#### [How to complete this task]
Only the stretch of the listing below that runs from the line with "O 5.853 3.194 14.215" through the line with "O 10.277 1.54 15.998" is to be printed, exactly and with both ends.

#### [Source data]
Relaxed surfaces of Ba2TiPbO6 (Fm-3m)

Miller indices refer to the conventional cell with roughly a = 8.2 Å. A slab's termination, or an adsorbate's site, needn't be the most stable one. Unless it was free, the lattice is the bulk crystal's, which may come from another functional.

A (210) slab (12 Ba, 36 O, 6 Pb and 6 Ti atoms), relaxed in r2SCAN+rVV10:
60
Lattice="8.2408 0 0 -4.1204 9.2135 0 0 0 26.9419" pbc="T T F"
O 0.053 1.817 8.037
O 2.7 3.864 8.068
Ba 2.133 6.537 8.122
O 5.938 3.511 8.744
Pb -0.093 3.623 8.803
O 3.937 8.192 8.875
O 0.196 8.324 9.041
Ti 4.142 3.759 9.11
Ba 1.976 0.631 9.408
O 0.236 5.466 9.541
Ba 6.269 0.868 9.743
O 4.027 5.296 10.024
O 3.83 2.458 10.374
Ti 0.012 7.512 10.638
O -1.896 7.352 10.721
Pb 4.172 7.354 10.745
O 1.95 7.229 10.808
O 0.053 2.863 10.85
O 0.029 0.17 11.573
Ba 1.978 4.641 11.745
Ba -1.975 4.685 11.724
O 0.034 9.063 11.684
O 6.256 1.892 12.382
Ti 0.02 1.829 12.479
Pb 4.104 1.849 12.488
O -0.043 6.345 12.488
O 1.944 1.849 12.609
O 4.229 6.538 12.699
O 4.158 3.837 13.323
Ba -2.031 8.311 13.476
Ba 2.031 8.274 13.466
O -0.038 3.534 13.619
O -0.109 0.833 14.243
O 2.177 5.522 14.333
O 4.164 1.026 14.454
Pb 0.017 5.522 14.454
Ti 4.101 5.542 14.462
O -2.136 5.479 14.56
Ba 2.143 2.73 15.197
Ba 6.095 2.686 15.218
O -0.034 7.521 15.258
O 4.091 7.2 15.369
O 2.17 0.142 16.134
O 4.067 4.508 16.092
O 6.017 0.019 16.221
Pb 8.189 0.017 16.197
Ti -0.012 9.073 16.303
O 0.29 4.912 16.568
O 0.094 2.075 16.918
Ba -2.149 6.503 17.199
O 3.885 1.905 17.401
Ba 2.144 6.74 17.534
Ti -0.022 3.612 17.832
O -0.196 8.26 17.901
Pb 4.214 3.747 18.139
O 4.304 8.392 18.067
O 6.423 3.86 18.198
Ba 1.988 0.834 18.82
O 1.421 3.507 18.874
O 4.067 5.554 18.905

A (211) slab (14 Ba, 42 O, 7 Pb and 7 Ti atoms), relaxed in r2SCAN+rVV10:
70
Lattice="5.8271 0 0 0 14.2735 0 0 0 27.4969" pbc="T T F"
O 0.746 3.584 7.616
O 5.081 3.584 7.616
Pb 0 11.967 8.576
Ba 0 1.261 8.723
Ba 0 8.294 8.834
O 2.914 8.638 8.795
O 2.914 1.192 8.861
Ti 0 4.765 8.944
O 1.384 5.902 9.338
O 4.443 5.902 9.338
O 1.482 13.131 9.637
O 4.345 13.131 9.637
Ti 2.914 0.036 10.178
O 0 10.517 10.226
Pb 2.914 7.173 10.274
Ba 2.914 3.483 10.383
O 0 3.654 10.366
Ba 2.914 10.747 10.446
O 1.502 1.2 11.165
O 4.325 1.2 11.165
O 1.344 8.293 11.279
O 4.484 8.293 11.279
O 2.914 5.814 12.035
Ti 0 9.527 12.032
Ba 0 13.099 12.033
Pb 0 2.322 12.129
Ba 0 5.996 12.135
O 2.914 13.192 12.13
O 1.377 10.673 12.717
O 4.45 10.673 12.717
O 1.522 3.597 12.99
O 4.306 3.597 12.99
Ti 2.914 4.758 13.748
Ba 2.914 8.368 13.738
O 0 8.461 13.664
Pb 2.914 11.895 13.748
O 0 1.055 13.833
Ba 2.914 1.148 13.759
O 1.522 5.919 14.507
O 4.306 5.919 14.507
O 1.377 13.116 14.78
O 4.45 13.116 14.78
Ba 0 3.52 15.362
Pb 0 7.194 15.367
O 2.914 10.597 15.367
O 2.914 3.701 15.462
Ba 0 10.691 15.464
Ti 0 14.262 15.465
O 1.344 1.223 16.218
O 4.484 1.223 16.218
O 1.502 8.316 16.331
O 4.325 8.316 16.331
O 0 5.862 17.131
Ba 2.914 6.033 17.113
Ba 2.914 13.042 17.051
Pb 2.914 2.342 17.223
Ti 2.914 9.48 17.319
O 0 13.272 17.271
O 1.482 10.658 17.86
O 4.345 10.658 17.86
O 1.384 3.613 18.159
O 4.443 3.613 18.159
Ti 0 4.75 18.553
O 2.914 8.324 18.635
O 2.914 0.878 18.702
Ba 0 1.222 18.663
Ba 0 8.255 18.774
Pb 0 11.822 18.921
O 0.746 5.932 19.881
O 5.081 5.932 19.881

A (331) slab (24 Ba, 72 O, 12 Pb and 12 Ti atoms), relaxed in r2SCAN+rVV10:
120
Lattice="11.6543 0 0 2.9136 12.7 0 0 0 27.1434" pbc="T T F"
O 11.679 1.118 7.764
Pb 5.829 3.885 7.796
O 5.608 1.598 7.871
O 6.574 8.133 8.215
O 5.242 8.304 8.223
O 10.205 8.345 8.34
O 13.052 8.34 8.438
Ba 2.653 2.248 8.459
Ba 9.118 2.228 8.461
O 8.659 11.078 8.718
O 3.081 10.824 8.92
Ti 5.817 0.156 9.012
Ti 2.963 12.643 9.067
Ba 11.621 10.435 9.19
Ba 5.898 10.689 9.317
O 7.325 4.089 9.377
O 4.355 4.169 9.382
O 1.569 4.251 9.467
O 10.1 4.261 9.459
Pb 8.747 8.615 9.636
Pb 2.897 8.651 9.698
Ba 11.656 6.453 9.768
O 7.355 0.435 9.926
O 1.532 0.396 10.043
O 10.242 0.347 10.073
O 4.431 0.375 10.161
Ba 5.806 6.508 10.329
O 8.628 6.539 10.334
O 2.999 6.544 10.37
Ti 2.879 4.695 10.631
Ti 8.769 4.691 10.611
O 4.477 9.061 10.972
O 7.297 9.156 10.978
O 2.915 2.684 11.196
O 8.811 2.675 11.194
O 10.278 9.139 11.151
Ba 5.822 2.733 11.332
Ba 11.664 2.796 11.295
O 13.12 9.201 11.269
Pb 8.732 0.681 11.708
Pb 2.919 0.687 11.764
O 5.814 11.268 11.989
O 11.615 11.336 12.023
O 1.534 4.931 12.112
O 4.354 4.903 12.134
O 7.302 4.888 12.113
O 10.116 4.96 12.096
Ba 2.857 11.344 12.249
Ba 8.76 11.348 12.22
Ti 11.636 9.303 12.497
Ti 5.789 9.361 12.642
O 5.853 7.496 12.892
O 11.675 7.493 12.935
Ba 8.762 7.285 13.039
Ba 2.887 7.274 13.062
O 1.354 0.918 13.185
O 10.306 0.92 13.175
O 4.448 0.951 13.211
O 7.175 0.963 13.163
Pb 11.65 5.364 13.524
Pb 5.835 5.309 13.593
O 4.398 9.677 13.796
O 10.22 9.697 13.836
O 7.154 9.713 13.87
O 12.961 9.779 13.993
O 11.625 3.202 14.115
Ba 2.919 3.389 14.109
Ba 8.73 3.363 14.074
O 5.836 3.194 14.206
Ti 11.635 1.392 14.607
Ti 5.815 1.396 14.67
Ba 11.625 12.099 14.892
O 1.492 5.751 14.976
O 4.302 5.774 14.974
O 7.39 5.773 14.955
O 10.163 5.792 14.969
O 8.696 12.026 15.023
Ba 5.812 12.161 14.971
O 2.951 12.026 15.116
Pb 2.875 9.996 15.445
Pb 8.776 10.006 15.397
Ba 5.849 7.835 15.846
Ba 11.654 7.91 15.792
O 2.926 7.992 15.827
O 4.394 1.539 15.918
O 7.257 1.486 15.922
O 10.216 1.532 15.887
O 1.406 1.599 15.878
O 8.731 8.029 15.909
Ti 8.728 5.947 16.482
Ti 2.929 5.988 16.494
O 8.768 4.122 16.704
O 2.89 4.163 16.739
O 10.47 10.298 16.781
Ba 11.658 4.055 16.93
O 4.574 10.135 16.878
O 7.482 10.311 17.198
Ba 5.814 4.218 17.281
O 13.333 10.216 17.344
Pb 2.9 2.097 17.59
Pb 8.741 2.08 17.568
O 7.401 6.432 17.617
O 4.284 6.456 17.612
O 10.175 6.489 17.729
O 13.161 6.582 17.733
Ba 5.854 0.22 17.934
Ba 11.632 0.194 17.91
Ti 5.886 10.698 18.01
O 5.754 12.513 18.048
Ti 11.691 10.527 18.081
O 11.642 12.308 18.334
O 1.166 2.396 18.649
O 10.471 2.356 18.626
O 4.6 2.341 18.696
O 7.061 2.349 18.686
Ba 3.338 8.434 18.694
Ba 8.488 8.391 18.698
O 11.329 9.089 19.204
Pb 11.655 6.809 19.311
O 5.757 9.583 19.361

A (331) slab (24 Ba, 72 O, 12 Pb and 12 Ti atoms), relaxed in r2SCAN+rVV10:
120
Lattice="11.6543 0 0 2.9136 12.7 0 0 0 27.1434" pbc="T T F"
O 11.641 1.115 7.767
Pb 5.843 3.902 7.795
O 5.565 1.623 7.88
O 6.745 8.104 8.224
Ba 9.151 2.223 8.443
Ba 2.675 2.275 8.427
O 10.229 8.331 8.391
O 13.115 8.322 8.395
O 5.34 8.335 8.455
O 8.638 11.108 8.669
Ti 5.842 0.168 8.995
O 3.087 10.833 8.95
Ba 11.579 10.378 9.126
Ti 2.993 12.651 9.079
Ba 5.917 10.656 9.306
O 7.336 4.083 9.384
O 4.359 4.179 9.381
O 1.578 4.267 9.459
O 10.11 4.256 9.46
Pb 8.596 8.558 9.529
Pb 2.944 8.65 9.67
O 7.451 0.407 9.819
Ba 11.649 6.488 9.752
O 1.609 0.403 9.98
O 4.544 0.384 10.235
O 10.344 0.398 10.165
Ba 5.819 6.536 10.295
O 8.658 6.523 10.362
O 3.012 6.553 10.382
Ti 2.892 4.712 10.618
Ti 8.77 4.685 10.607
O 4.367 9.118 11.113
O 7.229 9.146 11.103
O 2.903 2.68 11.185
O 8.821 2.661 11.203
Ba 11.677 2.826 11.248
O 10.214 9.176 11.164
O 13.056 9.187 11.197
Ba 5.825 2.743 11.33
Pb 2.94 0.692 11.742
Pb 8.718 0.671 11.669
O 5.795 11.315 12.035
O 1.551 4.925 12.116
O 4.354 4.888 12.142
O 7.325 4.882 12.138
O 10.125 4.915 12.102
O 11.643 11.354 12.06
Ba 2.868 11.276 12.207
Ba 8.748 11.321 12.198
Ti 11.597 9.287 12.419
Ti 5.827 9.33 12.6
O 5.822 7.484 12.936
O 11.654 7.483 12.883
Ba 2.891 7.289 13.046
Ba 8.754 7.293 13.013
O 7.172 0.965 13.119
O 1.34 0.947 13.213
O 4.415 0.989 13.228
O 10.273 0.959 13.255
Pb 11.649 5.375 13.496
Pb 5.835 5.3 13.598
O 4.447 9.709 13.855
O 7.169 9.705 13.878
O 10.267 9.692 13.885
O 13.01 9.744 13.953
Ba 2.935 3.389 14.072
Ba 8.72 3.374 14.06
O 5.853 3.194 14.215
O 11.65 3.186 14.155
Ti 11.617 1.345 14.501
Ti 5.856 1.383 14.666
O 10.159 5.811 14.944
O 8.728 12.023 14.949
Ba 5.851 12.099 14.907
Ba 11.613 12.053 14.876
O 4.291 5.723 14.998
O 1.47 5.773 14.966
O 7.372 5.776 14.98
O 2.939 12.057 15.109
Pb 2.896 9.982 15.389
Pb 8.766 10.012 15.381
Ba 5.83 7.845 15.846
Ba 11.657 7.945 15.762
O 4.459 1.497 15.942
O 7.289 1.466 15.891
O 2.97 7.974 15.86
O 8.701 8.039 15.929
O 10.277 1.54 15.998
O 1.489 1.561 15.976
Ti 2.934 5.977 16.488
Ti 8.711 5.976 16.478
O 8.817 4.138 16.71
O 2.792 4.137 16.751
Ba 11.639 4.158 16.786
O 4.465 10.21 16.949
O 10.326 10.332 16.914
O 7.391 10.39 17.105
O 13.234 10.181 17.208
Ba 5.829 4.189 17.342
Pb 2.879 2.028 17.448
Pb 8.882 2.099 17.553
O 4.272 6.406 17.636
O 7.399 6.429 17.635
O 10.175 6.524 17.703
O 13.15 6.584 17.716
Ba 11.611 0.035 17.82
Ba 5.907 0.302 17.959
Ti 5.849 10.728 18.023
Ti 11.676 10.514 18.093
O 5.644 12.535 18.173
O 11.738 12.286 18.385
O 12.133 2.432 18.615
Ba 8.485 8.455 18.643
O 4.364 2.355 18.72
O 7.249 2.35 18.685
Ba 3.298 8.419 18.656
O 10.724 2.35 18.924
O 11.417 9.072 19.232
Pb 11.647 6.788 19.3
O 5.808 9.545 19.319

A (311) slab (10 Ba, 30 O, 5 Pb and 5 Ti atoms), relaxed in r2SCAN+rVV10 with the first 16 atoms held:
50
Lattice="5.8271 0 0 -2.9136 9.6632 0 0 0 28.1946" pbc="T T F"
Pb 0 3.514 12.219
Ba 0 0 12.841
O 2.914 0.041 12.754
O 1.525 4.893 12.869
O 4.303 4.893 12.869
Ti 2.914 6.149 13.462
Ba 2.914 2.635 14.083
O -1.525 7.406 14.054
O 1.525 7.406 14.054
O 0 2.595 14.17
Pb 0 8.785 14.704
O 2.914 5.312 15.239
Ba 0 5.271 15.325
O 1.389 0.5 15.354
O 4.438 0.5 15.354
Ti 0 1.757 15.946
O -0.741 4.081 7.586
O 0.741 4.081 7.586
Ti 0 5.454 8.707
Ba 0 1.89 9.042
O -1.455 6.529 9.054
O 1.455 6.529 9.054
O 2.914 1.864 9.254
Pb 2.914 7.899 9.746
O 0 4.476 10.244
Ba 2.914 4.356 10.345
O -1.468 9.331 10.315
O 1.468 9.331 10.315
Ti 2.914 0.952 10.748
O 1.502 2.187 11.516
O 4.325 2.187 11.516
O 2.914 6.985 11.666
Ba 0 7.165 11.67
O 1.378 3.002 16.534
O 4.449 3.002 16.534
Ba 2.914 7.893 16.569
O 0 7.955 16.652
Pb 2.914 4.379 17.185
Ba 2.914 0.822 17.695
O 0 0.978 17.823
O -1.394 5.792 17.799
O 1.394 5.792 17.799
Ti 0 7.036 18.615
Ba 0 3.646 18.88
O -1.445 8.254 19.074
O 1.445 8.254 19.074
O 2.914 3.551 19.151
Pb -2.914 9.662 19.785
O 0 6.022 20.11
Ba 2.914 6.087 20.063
* * *
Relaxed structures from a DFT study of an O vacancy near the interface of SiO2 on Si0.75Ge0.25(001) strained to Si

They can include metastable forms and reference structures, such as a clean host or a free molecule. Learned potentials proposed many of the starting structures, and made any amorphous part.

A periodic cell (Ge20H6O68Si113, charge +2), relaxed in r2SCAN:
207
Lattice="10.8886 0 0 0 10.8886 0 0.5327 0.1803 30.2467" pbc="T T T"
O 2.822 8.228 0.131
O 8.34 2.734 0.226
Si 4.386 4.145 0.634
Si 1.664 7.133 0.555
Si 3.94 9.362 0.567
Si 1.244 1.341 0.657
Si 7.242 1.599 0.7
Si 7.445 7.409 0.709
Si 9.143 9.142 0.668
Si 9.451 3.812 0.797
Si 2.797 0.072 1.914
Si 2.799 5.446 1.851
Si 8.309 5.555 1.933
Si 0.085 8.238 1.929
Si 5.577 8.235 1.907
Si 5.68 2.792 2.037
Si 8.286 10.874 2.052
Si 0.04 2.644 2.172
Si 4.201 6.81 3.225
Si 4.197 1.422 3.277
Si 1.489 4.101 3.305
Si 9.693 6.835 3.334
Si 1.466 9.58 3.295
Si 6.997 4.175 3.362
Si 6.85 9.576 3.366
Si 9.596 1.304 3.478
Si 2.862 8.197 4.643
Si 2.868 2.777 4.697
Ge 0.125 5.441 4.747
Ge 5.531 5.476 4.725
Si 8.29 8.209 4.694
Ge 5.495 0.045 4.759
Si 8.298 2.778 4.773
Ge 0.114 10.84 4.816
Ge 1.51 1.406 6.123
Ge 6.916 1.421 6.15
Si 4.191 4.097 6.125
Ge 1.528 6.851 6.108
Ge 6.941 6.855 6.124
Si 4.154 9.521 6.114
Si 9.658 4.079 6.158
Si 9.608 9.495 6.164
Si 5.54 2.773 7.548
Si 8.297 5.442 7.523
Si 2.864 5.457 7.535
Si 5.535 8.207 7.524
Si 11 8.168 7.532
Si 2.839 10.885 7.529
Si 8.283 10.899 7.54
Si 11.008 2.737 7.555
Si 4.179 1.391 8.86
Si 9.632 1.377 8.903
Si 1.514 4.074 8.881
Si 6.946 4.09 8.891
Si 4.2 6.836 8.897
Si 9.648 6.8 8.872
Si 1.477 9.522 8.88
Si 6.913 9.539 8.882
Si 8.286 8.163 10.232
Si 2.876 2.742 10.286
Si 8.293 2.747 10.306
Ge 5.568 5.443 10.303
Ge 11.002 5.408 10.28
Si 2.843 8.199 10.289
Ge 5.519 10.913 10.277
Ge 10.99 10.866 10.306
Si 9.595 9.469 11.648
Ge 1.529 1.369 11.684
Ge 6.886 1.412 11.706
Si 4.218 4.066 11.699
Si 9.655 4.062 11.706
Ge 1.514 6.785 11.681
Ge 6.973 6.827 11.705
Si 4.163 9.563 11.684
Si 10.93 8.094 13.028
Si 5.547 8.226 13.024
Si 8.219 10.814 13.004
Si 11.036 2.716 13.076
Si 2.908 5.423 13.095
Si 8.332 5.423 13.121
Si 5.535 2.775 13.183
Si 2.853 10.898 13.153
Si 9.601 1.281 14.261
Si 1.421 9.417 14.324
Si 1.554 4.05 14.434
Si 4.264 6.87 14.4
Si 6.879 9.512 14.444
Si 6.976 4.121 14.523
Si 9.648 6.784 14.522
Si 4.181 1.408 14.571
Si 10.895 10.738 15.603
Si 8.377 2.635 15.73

#### [Answer to this exercise]
O 5.853 3.194 14.215
O 11.65 3.186 14.155
Ti 11.617 1.345 14.501
Ti 5.856 1.383 14.666
O 10.159 5.811 14.944
O 8.728 12.023 14.949
Ba 5.851 12.099 14.907
Ba 11.613 12.053 14.876
O 4.291 5.723 14.998
O 1.47 5.773 14.966
O 7.372 5.776 14.98
O 2.939 12.057 15.109
Pb 2.896 9.982 15.389
Pb 8.766 10.012 15.381
Ba 5.83 7.845 15.846
Ba 11.657 7.945 15.762
O 4.459 1.497 15.942
O 7.289 1.466 15.891
O 2.97 7.974 15.86
O 8.701 8.039 15.929
O 10.277 1.54 15.998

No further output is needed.